* _EXERCISE GOAL_: From the first line through the line containing "Zr6Ta2O17 (Ima2), relaxed", transcribe the records exactly and include no other lines.

-- DATA FOR THIS EXERCISE follows --

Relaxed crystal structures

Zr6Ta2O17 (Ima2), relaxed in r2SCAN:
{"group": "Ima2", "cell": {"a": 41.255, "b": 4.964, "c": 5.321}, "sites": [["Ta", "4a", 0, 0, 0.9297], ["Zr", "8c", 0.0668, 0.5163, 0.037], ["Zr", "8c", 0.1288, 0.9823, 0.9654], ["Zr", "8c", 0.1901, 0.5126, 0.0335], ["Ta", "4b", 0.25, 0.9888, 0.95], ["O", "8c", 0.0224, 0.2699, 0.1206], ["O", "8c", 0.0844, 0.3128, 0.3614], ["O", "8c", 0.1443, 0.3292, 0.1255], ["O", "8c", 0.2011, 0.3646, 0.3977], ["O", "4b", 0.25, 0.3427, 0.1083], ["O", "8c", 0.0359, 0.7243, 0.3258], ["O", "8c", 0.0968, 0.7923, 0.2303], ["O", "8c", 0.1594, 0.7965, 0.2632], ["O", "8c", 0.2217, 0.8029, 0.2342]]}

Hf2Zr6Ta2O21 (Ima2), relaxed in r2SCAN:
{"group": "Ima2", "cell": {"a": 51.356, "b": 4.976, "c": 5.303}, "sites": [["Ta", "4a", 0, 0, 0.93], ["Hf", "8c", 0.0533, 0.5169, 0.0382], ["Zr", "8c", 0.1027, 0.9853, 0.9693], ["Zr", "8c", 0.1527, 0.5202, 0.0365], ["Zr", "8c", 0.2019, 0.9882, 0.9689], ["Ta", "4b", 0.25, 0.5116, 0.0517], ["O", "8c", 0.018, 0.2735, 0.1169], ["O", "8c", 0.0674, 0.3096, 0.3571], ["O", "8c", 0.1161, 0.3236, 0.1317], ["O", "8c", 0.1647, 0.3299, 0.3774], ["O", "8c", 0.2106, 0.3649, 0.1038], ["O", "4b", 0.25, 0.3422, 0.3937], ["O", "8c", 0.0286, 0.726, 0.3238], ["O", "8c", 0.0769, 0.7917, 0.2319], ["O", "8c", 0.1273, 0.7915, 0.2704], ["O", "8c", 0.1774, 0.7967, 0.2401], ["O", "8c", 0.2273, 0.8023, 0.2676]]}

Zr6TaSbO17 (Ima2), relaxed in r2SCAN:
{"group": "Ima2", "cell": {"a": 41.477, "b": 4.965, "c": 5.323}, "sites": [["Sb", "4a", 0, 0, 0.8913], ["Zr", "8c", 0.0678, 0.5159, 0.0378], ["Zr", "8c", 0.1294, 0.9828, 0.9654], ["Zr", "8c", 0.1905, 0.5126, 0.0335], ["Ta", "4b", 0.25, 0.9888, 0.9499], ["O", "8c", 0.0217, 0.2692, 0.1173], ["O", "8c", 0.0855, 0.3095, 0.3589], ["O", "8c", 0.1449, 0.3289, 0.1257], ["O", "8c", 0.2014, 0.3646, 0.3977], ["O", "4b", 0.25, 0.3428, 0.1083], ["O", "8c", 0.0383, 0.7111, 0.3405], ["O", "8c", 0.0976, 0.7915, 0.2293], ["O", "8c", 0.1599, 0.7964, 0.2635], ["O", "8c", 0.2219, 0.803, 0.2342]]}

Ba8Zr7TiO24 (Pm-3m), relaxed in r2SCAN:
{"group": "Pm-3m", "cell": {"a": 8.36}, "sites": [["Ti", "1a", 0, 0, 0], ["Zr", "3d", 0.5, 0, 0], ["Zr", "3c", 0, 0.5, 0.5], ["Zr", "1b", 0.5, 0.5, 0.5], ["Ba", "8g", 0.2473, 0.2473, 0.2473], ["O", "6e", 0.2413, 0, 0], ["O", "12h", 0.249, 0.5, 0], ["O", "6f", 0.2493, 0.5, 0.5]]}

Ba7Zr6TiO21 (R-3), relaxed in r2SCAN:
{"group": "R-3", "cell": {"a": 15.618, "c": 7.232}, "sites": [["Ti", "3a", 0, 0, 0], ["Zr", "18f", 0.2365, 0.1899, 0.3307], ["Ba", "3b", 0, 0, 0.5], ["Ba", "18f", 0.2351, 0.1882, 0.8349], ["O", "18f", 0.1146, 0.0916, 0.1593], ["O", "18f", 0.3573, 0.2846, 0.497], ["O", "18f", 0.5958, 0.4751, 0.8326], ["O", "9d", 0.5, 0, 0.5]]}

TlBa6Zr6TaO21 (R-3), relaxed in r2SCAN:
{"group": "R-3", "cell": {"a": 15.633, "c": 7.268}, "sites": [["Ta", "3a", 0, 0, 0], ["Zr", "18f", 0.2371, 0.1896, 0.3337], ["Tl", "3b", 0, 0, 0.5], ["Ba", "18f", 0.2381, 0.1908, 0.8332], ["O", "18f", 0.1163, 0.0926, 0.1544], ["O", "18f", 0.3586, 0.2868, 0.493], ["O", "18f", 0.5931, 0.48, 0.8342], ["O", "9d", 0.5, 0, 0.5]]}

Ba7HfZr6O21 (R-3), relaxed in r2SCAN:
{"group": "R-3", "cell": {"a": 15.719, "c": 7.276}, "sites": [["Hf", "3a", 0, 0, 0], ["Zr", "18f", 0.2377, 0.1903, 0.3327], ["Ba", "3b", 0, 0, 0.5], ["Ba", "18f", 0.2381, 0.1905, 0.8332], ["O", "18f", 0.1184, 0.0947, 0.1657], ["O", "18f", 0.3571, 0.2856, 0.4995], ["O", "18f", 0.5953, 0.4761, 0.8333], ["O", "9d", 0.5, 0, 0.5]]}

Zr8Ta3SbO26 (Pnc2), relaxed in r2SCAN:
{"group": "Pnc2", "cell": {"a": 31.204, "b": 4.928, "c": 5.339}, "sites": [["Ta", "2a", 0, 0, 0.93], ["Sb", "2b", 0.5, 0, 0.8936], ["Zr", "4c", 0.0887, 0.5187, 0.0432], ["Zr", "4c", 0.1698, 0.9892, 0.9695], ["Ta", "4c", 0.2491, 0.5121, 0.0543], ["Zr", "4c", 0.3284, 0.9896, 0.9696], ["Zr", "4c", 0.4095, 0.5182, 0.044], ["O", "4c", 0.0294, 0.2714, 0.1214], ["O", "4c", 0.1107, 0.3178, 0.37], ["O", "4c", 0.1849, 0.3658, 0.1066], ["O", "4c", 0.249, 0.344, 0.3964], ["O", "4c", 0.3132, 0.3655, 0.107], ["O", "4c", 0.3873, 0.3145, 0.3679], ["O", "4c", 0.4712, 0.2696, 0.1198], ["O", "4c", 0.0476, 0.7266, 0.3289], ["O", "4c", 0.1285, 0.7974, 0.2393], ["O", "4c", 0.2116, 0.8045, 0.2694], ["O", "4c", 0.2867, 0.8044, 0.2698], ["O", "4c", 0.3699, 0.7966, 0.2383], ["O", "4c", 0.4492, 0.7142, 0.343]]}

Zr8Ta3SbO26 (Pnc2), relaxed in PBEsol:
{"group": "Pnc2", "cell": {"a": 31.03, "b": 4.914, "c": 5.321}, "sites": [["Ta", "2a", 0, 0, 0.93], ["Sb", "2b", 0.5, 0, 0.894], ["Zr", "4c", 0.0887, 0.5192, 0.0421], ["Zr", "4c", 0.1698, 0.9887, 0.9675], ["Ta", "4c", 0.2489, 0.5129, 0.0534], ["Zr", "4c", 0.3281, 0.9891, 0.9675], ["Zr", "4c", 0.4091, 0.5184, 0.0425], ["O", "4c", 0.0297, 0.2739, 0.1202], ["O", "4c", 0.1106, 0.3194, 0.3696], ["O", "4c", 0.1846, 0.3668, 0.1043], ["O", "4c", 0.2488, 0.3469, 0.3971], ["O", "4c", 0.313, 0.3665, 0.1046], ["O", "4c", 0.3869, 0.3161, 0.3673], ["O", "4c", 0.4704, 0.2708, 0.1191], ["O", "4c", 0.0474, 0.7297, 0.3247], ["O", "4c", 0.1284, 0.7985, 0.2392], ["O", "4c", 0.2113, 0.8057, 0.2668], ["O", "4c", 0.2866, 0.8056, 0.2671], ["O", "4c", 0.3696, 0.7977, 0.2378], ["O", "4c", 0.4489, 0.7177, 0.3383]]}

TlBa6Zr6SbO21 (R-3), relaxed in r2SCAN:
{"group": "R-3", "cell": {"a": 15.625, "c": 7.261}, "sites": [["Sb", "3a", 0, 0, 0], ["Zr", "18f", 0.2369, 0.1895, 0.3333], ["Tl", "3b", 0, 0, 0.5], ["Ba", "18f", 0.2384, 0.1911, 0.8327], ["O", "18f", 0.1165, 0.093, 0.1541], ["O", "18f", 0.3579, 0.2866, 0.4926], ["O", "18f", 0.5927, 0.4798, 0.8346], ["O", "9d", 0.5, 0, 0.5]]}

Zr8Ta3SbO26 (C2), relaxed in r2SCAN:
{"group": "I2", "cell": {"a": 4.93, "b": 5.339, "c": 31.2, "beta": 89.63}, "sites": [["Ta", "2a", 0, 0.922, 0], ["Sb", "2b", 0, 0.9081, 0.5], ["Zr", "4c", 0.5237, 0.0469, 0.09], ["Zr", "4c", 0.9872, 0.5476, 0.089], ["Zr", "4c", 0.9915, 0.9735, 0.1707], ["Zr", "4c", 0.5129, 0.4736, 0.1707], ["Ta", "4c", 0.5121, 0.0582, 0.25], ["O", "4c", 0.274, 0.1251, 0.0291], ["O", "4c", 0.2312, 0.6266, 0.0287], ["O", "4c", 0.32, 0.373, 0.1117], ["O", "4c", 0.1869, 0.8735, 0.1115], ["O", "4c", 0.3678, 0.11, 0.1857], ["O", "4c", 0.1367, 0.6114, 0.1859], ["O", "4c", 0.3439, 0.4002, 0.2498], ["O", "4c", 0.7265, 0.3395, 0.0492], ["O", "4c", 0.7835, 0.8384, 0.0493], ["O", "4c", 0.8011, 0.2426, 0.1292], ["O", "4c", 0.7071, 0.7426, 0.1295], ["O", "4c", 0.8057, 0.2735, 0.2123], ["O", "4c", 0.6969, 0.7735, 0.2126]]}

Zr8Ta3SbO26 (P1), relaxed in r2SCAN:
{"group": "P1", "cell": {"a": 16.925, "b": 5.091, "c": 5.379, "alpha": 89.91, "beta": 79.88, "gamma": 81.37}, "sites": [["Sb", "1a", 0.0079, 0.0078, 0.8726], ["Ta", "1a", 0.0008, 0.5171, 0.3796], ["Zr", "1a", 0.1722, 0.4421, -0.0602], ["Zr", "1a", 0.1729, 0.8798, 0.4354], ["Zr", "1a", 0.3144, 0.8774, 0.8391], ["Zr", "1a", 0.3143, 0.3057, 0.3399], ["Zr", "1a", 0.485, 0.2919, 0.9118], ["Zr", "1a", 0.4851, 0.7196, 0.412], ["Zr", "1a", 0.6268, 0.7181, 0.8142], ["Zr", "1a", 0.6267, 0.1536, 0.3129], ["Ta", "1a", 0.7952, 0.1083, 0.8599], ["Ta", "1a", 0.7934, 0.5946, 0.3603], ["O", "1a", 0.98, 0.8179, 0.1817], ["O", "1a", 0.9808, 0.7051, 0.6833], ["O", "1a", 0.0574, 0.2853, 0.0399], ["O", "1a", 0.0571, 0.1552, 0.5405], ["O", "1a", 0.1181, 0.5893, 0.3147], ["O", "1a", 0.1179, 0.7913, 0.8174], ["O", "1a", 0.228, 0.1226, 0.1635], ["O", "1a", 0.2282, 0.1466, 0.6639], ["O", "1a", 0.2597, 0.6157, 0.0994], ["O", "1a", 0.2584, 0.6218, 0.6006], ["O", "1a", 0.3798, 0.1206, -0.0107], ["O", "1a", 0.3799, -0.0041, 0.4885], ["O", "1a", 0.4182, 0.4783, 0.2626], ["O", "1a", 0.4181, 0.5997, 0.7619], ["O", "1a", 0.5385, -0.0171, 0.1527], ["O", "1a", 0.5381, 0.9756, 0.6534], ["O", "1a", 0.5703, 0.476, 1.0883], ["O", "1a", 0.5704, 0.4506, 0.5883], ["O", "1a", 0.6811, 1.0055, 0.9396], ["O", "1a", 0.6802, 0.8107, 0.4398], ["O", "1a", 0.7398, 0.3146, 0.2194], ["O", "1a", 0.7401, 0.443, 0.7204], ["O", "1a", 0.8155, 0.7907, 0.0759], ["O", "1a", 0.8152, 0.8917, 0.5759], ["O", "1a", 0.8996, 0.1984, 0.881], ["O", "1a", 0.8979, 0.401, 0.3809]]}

-- DATA FOR THIS EXERCISE concluded --

* _RESPONSE AREA_:
Relaxed crystal structures

Zr6Ta2O17 (Ima2), relaxed in r2SCAN:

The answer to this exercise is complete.